Return the data that follows exactly. Include every line.

*** Dataset

{"compound": "4H-SiC", "system": "Cu on the Si site (CuSi), 4H polytype, charge 0, spin 3/2, on the hexagonal site of Si, about C3v symmetry, nucleus: Cu with 4 C at 2.01 to 2.02 Å, part of the defect and with the most spin", "method": "PBEsol on HSE06 geometries", "remark": "transition-metal guests' couplings missed their lab check; much of the isotropic part may be the PAW potential's error; the orbital term is left out, and may be large", "isotropic ⁶³Cu HFCC [MHz]": -68.5}
{"compound": "monoclinic HfO2", "space_group": "P21/c", "system": "interstitial Cu, charge +2, spin 1/2, about Ci symmetry, nucleus: Cu with 4 O at 1.90 to 1.91 Å and 2 Hf at 2.55 Å, part of the defect and with the most spin", "method": "r²SCAN on HSE06 geometries", "remark": "transition-metal guests' couplings missed their lab check; much of the isotropic part may be the PAW potential's error; the orbital term is left out, and may be large", "isotropic ⁶³Cu HFCC [MHz]": -352}
{"compound": "Si", "system": "Cu–Zn complex (Cu_i–Zn_Si), charge 0, spin 1/2, about Cs symmetry, nucleus: Cu with 1 Zn at 2.32 Å and 7 Si at 2.52 to 2.89 Å, part of the defect, 2.53 Å from the atom with the most spin", "method": "DD-PBE0 on HSE06 geometries", "remark": "transition-metal guests' couplings missed their lab check; much of the isotropic part may be the PAW potential's error; the orbital term is left out, and may be large", "isotropic ⁶³Cu HFCC [MHz]": -63.7}
{"compound": "alpha-quartz SiO2", "space_group": "P3221", "system": "Al on Si's site next to interstitial Cu, charge +1, spin 1/2, about C1 symmetry, nucleus: Cu with 3 O at 1.86 to 1.99 Å, part of the defect and with the most spin", "method": "HSE06", "remark": "transition-metal guests' couplings missed their lab check; much of the isotropic part may be the PAW potential's error; the orbital term is left out, and may be large", "isotropic ⁶³Cu HFCC [MHz]": -61.0}
{"compound": "diamond (C)", "system": "substitutional Cu (CuC), charge -2, spin 1/2, about Cs symmetry, nucleus: Cu with 6 C at 1.78 to 2.49 Å, part of the defect and with the most spin", "method": "PBEsol on HSE06 geometries", "remark": "transition-metal guests' couplings missed their lab check; much of the isotropic part may be the PAW potential's error; the orbital term is left out, and may be large", "isotropic ⁶³Cu HFCC [MHz]": -16.6}
{"compound": "Hf1 O4 Zr1", "space_group": "Pc", "system": "Cu on the Hf site (CuHf), polar orthorhombic phase, Hf and Zr in alternate (001) planes, charge +2, spin 3/2, about C1 symmetry, nucleus: Cu with 4 O at 1.80 to 1.87 Å, part of the defect, 2.78 Å from the atom with the most spin", "method": "PBEsol on HSE06 geometries", "remark": "transition-metal guests' couplings missed their lab check; a lower, rearranged state exists", "isotropic ⁶³Cu HFCC [MHz]": -0.84, "⁶³Cu anisotropic HFCC T with A∥ = A_iso + 2T [MHz]": 2.84}
{"compound": "Ga1 N1", "system": "Cu on the Ga site (CuGa), charge +1, spin 3/2, about C3v symmetry, nucleus: Cu with 4 N at 1.96 Å, part of the defect and with the most spin", "method": "r²SCAN on HSE06 geometries", "remark": "transition-metal guests' couplings missed their lab check; much of the isotropic part may be the PAW potential's error; the orbital term is left out, and may be large", "isotropic ⁶³Cu HFCC [MHz]": -187}
{"compound": "β-Ga2O3", "space_group": "C2/m", "system": "Cu on the Ga site (CuGa), charge +1, spin 3/2, on the Ga site with 6 O at a mean 2.00 Å, about Cs symmetry, nucleus: Cu with 6 O at 1.94 to 2.03 Å, part of the defect and with the most spin", "method": "PBEsol on HSE06 geometries", "remark": "transition-metal guests' couplings missed their lab check; not a gapped ground state in this method; much of the isotropic part may be the PAW potential's error; the orbital term is left out, and may be large", "isotropic ⁶³Cu HFCC [MHz]": -130}
{"compound": "anatase TiO2", "space_group": "I41/amd", "system": "Cu on Ti's site, charge +1, spin 2, about Cs symmetry, nucleus: Cu with 6 O at 1.94 to 2.04 Å, part of the defect and with the most spin", "method": "r²SCAN on HSE06 geometries", "remark": "transition-metal guests' couplings missed their lab check; a lower, rearranged state exists; much of the isotropic part may be the PAW potential's error; the orbital term is left out, and may be large", "isotropic ⁶³Cu HFCC [MHz]": -141}
{"compound": "bixbyite In2O3", "space_group": "Ia-3", "system": "Cu on In's site, charge +1, spin 3/2, on the In site with 6 O at a mean 2.18 Å, about C1 symmetry, nucleus: Cu with 6 O at 1.99 to 2.08 Å, part of the defect and with the most spin", "method": "DD-PBE0 on HSE06 geometries", "remark": "transition-metal guests' couplings missed their lab check; the ground state is unsure; much of the isotropic part may be the PAW potential's error; the orbital term is left out, and may be large", "isotropic ⁶³Cu HFCC [MHz]": -212}
{"compound": "O1 Zn1", "system": "Cu on the Zn site (CuZn), charge 0, spin 1/2, about Cs symmetry, nucleus: Cu with 4 O at 1.89 to 2.01 Å, part of the defect and with the most spin", "method": "HSE06", "remark": "transition-metal guests' couplings missed their lab check; much of the isotropic part may be the PAW potential's error; its structure isn't quite that of the measured centre; the orbital term is left out, and may be large", "isotropic ⁶³Cu HFCC [MHz]": -221}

******

**Answer**
{"compound": "4H-SiC", "system": "Cu on the Si site (CuSi), 4H polytype, charge 0, spin 3/2, on the hexagonal site of Si, about C3v symmetry, nucleus: Cu with 4 C at 2.01 to 2.02 Å, part of the defect and with the most spin", "method": "PBEsol on HSE06 geometries", "remark": "transition-metal guests' couplings missed their lab check; much of the isotropic part may be the PAW potential's error; the orbital term is left out, and may be large", "isotropic ⁶³Cu HFCC [MHz]": -68.5}
{"compound": "monoclinic HfO2", "space_group": "P21/c", "system": "interstitial Cu, charge +2, spin 1/2, about Ci symmetry, nucleus: Cu with 4 O at 1.90 to 1.91 Å and 2 Hf at 2.55 Å, part of the defect and with the most spin", "method": "r²SCAN on HSE06 geometries", "remark": "transition-metal guests' couplings missed their lab check; much of the isotropic part may be the PAW potential's error; the orbital term is left out, and may be large", "isotropic ⁶³Cu HFCC [MHz]": -352}
{"compound": "Si", "system": "Cu–Zn complex (Cu_i–Zn_Si), charge 0, spin 1/2, about Cs symmetry, nucleus: Cu with 1 Zn at 2.32 Å and 7 Si at 2.52 to 2.89 Å, part of the defect, 2.53 Å from the atom with the most spin", "method": "DD-PBE0 on HSE06 geometries", "remark": "transition-metal guests' couplings missed their lab check; much of the isotropic part may be the PAW potential's error; the orbital term is left out, and may be large", "isotropic ⁶³Cu HFCC [MHz]": -63.7}
{"compound": "alpha-quartz SiO2", "space_group": "P3221", "system": "Al on Si's site next to interstitial Cu, charge +1, spin 1/2, about C1 symmetry, nucleus: Cu with 3 O at 1.86 to 1.99 Å, part of the defect and with the most spin", "method": "HSE06", "remark": "transition-metal guests' couplings missed their lab check; much of the isotropic part may be the PAW potential's error; the orbital term is left out, and may be large", "isotropic ⁶³Cu HFCC [MHz]": -61.0}
{"compound": "diamond (C)", "system": "substitutional Cu (CuC), charge -2, spin 1/2, about Cs symmetry, nucleus: Cu with 6 C at 1.78 to 2.49 Å, part of the defect and with the most spin", "method": "PBEsol on HSE06 geometries", "remark": "transition-metal guests' couplings missed their lab check; much of the isotropic part may be the PAW potential's error; the orbital term is left out, and may be large", "isotropic ⁶³Cu HFCC [MHz]": -16.6}
{"compound": "Hf1 O4 Zr1", "space_group": "Pc", "system": "Cu on the Hf site (CuHf), polar orthorhombic phase, Hf and Zr in alternate (001) planes, charge +2, spin 3/2, about C1 symmetry, nucleus: Cu with 4 O at 1.80 to 1.87 Å, part of the defect, 2.78 Å from the atom with the most spin", "method": "PBEsol on HSE06 geometries", "remark": "transition-metal guests' couplings missed their lab check; a lower, rearranged state exists", "isotropic ⁶³Cu HFCC [MHz]": -0.84, "⁶³Cu anisotropic HFCC T with A∥ = A_iso + 2T [MHz]": 2.84}
{"compound": "Ga1 N1", "system": "Cu on the Ga site (CuGa), charge +1, spin 3/2, about C3v symmetry, nucleus: Cu with 4 N at 1.96 Å, part of the defect and with the most spin", "method": "r²SCAN on HSE06 geometries", "remark": "transition-metal guests' couplings missed their lab check; much of the isotropic part may be the PAW potential's error; the orbital term is left out, and may be large", "isotropic ⁶³Cu HFCC [MHz]": -187}
{"compound": "β-Ga2O3", "space_group": "C2/m", "system": "Cu on the Ga site (CuGa), charge +1, spin 3/2, on the Ga site with 6 O at a mean 2.00 Å, about Cs symmetry, nucleus: Cu with 6 O at 1.94 to 2.03 Å, part of the defect and with the most spin", "method": "PBEsol on HSE06 geometries", "remark": "transition-metal guests' couplings missed their lab check; not a gapped ground state in this method; much of the isotropic part may be the PAW potential's error; the orbital term is left out, and may be large", "isotropic ⁶³Cu HFCC [MHz]": -130}
{"compound": "anatase TiO2", "space_group": "I41/amd", "system": "Cu on Ti's site, charge +1, spin 2, about Cs symmetry, nucleus: Cu with 6 O at 1.94 to 2.04 Å, part of the defect and with the most spin", "method": "r²SCAN on HSE06 geometries", "remark": "transition-metal guests' couplings missed their lab check; a lower, rearranged state exists; much of the isotropic part may be the PAW potential's error; the orbital term is left out, and may be large", "isotropic ⁶³Cu HFCC [MHz]": -141}
{"compound": "bixbyite In2O3", "space_group": "Ia-3", "system": "Cu on In's site, charge +1, spin 3/2, on the In site with 6 O at a mean 2.18 Å, about C1 symmetry, nucleus: Cu with 6 O at 1.99 to 2.08 Å, part of the defect and with the most spin", "method": "DD-PBE0 on HSE06 geometries", "remark": "transition-metal guests' couplings missed their lab check; the ground state is unsure; much of the isotropic part may be the PAW potential's error; the orbital term is left out, and may be large", "isotropic ⁶³Cu HFCC [MHz]": -212}
{"compound": "O1 Zn1", "system": "Cu on the Zn site (CuZn), charge 0, spin 1/2, about Cs symmetry, nucleus: Cu with 4 O at 1.89 to 2.01 Å, part of the defect and with the most spin", "method": "HSE06", "remark": "transition-metal guests' couplings missed their lab check; much of the isotropic part may be the PAW potential's error; its structure isn't quite that of the measured centre; the orbital term is left out, and may be large", "isotropic ⁶³Cu HFCC [MHz]": -221}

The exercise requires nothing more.